Problem description: Repeat verbatim the lines of the data below, beginning with the line containing "Values estimated by" and continuing to the end.

Exercise materials:
{"compound": "Sr2ON2", "space_group": "I41/amd", "method": "ML-r2SCAN", "remark": "without LO-TO splitting", "ω_max(Γ) [cm⁻¹]": 1421}
{"compound": "Na2Ti6O13", "space_group": "C2/m", "method": "ML-r2SCAN", "remark": "without LO-TO splitting", "ω_max(Γ) [cm⁻¹]": 933}
{"compound": "indium aluminum fluoride InAlF4", "space_group": "I-4m2", "method": "ML-r2SCAN", "remark": "without LO-TO splitting", "ω_max(Γ) [cm⁻¹]": 609}
{"compound": "Rb3As4OBr6F7", "space_group": "P1", "method": "ML-HSE06", "remark": "without LO-TO splitting", "ω_max(Γ) [cm⁻¹]": 802}
{"compound": "Ti6AlInSb3Pd5", "space_group": "Cm", "method": "ML-r2SCAN", "remark": "without LO-TO splitting", "ω_max(Γ) [cm⁻¹]": 302}
{"compound": "zinc silver aluminum fluoride ZnAgAlF6", "space_group": "P21", "method": "ML-r2SCAN", "remark": "without LO-TO splitting", "ω_max(Γ) [cm⁻¹]": 638}
{"compound": "Mg6Sb3As", "space_group": "C2", "method": "ML-r2SCAN", "remark": "without LO-TO splitting", "ω_max(Γ) [cm⁻¹]": 294}
{"compound": "yttrium carbide Y6C5", "space_group": "C2/m", "method": "ML-r2SCAN", "remark": "without LO-TO splitting", "ω_max(Γ) [cm⁻¹]": 975}
{"compound": "titanium hafnium oxide Ti2HfO6", "space_group": "P-1", "method": "ML-HSE06", "remark": "without LO-TO splitting", "ω_max(Γ) [cm⁻¹]": 852}
{"compound": "magnesium gold oxide MgAuO", "space_group": "F-43m", "method": "ML-r2SCAN", "remark": "without LO-TO splitting", "ω_max(Γ) [cm⁻¹]": 472}
{"compound": "potassium copper tantalum sulfide KCu2TaS4", "space_group": "Ama2", "method": "ML-r2SCAN", "remark": "without LO-TO splitting", "ω_max(Γ) [cm⁻¹]": 436}
{"compound": "GaInRbAgTe4", "space_group": "I-4", "method": "ML-r²SCAN+rVV10", "remark": "without LO-TO splitting", "ω_max(Γ) [cm⁻¹]": 205}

Values estimated by a neural network for materials that may not exist (not simulated directly)

According to ML-r2SCAN, lanthanum gadolinium oxide in No. 62 has a C12 of 99 GPa. At the ML-r2SCAN level, Al2 Ir1 Pt1 Sr1 in No. 129 shows a C12 of 77 GPa. According to ML-r2SCAN, Ba2 Ga3 Mn4 Sn1 in No. 115 has a C12 of 17 GPa. At the ML-r2SCAN level, Ge1 Se3 Si1 in No. 12 shows a C12 of 15 GPa. According to ML-r2SCAN, SmNi4Sb2 in I4/mcm has a C12 of 97 GPa. At the ML-r2SCAN level, Al6 Ga3 Se4 Te8 in No. 227 shows a C12 of 38 GPa. At the ML-r2SCAN level, Cr5 Zn1 in No. 43 shows a C12 of 37 GPa. At the ML-r2SCAN+rVV10 level, P2 Te6 Zn2 in No. 2 shows a C12 of 13 GPa. At the ML-r2SCAN level, Hf1 O8 Sr6 in No. 225 shows a C12 of 53 GPa. According to ML-r2SCAN, Cu3 Ga1 Mg2 in No. 194 has a C12 of 59 GPa. At the ML-r2SCAN level, Pd1 Ru1 Zr6 in No. 139 shows a C12 of 92 GPa. At the ML-r2SCAN level, ordered Ca3Ti9MoAs1.5P0.5 in No. 1 shows a C12 of 52 GPa. According to ML-r2SCAN, Cr3 V2 Zn3 in No. 71 has a C12 of 71 GPa. According to ML-r2SCAN+U, CaCoSe2O8 in Cmmm has a C12 of 15 GPa. At the ML-r2SCAN+rVV10 level, Bi1 Sb1 Sr1 in No. 63 shows a C12 of 28 GPa. At the ML-r2SCAN level, Y2Mn17C3 in R-3m shows a C12 of 29 GPa. According to ML-r2SCAN, P1 Sn1 Y2 in No. 63 has a C12 of 34 GPa. At the ML-r2SCAN level, SiMn5 in Cmmm shows a C12 of 56 GPa. According to ML-r2SCAN+rVV10, Ba4 Mn1 Se5 in No. 8 has a C12 of 26 GPa. According to ML-r2SCAN, Mg2Ag5In in Pbam has a C12 of 66 GPa. According to ML-r2SCAN, Ag1 Hf1 O5 P1 in No. 15 has a C12 of 68 GPa. According to ML-r2SCAN+rVV10, Ag1 B10 Cl3 H8 O2 in No. 13 has a C12 of 10 GPa. At the ML-r2SCAN level, Nb1 Pt11 in No. 71 shows a C12 of 227 GPa. At the ML-r2SCAN level, Ni2 S4 Si1 Zn1 in No. 7 shows a C12 of 64 GPa.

Result of the task:
Values estimated by a neural network for materials that may not exist (not simulated directly)

According to ML-r2SCAN, lanthanum gadolinium oxide in No. 62 has a C12 of 99 GPa. At the ML-r2SCAN level, Al2 Ir1 Pt1 Sr1 in No. 129 shows a C12 of 77 GPa. According to ML-r2SCAN, Ba2 Ga3 Mn4 Sn1 in No. 115 has a C12 of 17 GPa. At the ML-r2SCAN level, Ge1 Se3 Si1 in No. 12 shows a C12 of 15 GPa. According to ML-r2SCAN, SmNi4Sb2 in I4/mcm has a C12 of 97 GPa. At the ML-r2SCAN level, Al6 Ga3 Se4 Te8 in No. 227 shows a C12 of 38 GPa. At the ML-r2SCAN level, Cr5 Zn1 in No. 43 shows a C12 of 37 GPa. At the ML-r2SCAN+rVV10 level, P2 Te6 Zn2 in No. 2 shows a C12 of 13 GPa. At the ML-r2SCAN level, Hf1 O8 Sr6 in No. 225 shows a C12 of 53 GPa. According to ML-r2SCAN, Cu3 Ga1 Mg2 in No. 194 has a C12 of 59 GPa. At the ML-r2SCAN level, Pd1 Ru1 Zr6 in No. 139 shows a C12 of 92 GPa. At the ML-r2SCAN level, ordered Ca3Ti9MoAs1.5P0.5 in No. 1 shows a C12 of 52 GPa. According to ML-r2SCAN, Cr3 V2 Zn3 in No. 71 has a C12 of 71 GPa. According to ML-r2SCAN+U, CaCoSe2O8 in Cmmm has a C12 of 15 GPa. At the ML-r2SCAN+rVV10 level, Bi1 Sb1 Sr1 in No. 63 shows a C12 of 28 GPa. At the ML-r2SCAN level, Y2Mn17C3 in R-3m shows a C12 of 29 GPa. According to ML-r2SCAN, P1 Sn1 Y2 in No. 63 has a C12 of 34 GPa. At the ML-r2SCAN level, SiMn5 in Cmmm shows a C12 of 56 GPa. According to ML-r2SCAN+rVV10, Ba4 Mn1 Se5 in No. 8 has a C12 of 26 GPa. According to ML-r2SCAN, Mg2Ag5In in Pbam has a C12 of 66 GPa. According to ML-r2SCAN, Ag1 Hf1 O5 P1 in No. 15 has a C12 of 68 GPa. According to ML-r2SCAN+rVV10, Ag1 B10 Cl3 H8 O2 in No. 13 has a C12 of 10 GPa. At the ML-r2SCAN level, Nb1 Pt11 in No. 71 shows a C12 of 227 GPa. At the ML-r2SCAN level, Ni2 S4 Si1 Zn1 in No. 7 shows a C12 of 64 GPa.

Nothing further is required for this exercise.